Look for the word "from" in the entries and copy each line where it appears.

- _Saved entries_
╔══
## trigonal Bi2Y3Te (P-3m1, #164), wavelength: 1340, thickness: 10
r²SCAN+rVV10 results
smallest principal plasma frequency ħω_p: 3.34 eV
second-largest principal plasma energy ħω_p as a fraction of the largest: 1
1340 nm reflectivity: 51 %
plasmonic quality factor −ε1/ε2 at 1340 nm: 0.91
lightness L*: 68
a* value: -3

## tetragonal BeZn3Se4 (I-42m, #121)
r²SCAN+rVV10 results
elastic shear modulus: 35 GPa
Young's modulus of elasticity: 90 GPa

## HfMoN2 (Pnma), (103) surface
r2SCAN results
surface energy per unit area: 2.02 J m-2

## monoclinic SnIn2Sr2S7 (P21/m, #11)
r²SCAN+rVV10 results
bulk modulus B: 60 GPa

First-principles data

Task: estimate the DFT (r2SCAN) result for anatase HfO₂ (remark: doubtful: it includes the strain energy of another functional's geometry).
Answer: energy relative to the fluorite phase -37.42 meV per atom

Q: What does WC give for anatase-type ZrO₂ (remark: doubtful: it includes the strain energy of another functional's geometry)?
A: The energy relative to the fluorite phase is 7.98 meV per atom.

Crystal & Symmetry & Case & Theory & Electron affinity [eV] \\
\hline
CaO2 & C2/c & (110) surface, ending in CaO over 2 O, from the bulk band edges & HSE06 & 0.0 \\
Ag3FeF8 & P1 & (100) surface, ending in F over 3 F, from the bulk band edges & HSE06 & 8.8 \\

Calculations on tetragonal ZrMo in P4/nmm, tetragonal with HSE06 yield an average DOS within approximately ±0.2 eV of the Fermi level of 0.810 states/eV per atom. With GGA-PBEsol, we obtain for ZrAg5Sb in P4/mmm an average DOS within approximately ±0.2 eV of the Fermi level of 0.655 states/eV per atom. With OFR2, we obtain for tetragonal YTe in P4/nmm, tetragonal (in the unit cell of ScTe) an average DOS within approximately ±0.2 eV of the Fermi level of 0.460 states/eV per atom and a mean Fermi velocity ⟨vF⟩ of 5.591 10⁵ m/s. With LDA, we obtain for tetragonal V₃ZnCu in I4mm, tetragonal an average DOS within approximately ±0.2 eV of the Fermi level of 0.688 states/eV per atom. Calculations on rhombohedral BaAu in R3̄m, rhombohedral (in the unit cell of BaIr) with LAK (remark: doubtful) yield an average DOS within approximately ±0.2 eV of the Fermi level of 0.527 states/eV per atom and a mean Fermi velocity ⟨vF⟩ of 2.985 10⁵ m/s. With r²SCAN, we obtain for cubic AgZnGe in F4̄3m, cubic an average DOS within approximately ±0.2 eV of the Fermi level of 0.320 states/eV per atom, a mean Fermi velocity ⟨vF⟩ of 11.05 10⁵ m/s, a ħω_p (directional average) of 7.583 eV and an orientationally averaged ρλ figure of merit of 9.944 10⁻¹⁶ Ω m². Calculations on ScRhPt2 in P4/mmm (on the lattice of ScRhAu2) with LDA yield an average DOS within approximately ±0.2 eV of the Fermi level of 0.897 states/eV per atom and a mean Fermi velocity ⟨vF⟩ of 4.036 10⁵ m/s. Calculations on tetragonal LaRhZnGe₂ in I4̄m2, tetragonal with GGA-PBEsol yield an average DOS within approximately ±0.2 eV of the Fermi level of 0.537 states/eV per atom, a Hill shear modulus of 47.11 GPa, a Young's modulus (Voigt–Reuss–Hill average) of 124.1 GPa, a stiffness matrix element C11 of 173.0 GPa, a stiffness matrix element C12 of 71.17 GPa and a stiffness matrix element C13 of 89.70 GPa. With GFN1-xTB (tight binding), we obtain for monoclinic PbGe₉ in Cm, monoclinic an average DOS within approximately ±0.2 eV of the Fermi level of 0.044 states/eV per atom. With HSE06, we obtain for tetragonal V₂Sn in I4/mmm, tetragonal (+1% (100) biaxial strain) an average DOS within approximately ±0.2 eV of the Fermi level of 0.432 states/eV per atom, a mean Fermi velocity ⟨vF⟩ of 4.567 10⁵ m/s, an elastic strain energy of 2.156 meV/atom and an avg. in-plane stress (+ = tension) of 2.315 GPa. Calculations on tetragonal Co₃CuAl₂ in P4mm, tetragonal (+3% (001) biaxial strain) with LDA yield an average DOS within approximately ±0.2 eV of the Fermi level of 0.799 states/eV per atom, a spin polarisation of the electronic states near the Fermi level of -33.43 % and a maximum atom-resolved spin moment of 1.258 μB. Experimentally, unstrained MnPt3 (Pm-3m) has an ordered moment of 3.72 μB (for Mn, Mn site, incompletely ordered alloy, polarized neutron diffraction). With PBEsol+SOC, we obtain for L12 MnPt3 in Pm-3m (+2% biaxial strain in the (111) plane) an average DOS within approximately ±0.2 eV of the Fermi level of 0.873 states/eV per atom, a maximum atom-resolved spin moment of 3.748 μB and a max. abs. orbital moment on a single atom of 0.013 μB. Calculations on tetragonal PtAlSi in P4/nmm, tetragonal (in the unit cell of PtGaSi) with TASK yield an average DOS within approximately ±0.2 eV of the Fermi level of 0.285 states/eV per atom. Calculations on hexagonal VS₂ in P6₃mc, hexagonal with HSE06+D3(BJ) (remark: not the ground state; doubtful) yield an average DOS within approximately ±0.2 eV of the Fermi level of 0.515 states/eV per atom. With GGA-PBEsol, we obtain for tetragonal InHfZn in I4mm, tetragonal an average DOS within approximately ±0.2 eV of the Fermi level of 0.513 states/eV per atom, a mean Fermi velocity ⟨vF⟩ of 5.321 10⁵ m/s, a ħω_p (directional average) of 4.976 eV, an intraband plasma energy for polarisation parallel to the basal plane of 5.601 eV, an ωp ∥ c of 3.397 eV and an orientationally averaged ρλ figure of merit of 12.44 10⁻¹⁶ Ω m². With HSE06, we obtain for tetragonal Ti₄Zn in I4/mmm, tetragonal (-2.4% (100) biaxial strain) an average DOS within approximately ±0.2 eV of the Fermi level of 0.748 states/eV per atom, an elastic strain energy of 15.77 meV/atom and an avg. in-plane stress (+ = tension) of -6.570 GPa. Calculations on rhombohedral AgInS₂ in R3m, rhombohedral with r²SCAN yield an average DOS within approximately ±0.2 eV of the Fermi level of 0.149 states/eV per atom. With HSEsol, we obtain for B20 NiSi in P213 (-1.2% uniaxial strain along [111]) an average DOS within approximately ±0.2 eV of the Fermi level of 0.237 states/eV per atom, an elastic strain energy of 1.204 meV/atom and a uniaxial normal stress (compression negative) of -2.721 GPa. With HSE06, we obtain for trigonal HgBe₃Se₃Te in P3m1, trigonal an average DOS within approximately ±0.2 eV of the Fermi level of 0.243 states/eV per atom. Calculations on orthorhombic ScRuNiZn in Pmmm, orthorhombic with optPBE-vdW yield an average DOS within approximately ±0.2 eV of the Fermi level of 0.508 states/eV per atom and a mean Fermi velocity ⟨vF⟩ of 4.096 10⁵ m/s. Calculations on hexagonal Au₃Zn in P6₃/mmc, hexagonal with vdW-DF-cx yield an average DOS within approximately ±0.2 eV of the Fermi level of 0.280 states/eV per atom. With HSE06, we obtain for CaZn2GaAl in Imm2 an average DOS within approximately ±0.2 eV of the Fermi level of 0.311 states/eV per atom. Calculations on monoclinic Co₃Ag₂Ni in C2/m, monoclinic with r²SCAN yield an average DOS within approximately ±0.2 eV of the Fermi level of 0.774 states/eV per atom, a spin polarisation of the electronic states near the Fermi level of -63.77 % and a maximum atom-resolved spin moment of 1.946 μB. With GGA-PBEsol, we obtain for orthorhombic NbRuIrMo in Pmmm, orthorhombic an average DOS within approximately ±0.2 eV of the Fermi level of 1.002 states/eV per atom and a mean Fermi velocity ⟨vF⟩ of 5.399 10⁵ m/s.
╚══
- _Task output_
CaO2 & C2/c & (110) surface, ending in CaO over 2 O, from the bulk band edges & HSE06 & 0.0 \\
Ag3FeF8 & P1 & (100) surface, ending in F over 3 F, from the bulk band edges & HSE06 & 8.8 \\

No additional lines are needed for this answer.